**TASK PROMPT:** Transcribe exactly every line from the one with "MACE-MPA-0 (machine-learned potential) gives TaSiC2" to the last line of the listing below, including both.

**GIVEN MATERIAL:**
First-principles data

MACE-MPA-0 (machine-learned potential) gives TaSiC2 (P3m1) a G_H of 53.82 GPa, a Hill-averaged Young's modulus of 146.0 GPa, a C11 of 256.1 GPa, a C12 of 102.8 GPa, a C13 of 142.4 GPa and a C33 of 238.3 GPa.
MACE-MPA-0 (machine-learned potential) gives TiRhAl2 (P4/mmm) a G_H of 54.97 GPa, a Hill-averaged Young's modulus of 147.6 GPa, a C11 of 200.2 GPa, a C12 of 119.1 GPa, a C13 of 145.6 GPa and a C33 of 189.2 GPa.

**REPLY:**
MACE-MPA-0 (machine-learned potential) gives TaSiC2 (P3m1) a G_H of 53.82 GPa, a Hill-averaged Young's modulus of 146.0 GPa, a C11 of 256.1 GPa, a C12 of 102.8 GPa, a C13 of 142.4 GPa and a C33 of 238.3 GPa.
MACE-MPA-0 (machine-learned potential) gives TiRhAl2 (P4/mmm) a G_H of 54.97 GPa, a Hill-averaged Young's modulus of 147.6 GPa, a C11 of 200.2 GPa, a C12 of 119.1 GPa, a C13 of 145.6 GPa and a C33 of 189.2 GPa.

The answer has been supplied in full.